■ **EXERCISE REQUIREMENTS**
The listing that follows is to be repeated exactly.

■ **SOURCE DATA**
--- --- ---

## Er3Si5/c-BN (001) stack
ML-r2SCAN results
specific interfacial energy: 2.86 J/m2

## BaSi on β-Ga2O3(001)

--- --- ---

■ **RESPONSE TO THE EXERCISE**
## Er3Si5/c-BN (001) stack
ML-r2SCAN results
specific interfacial energy: 2.86 J/m2

## BaSi on β-Ga2O3(001)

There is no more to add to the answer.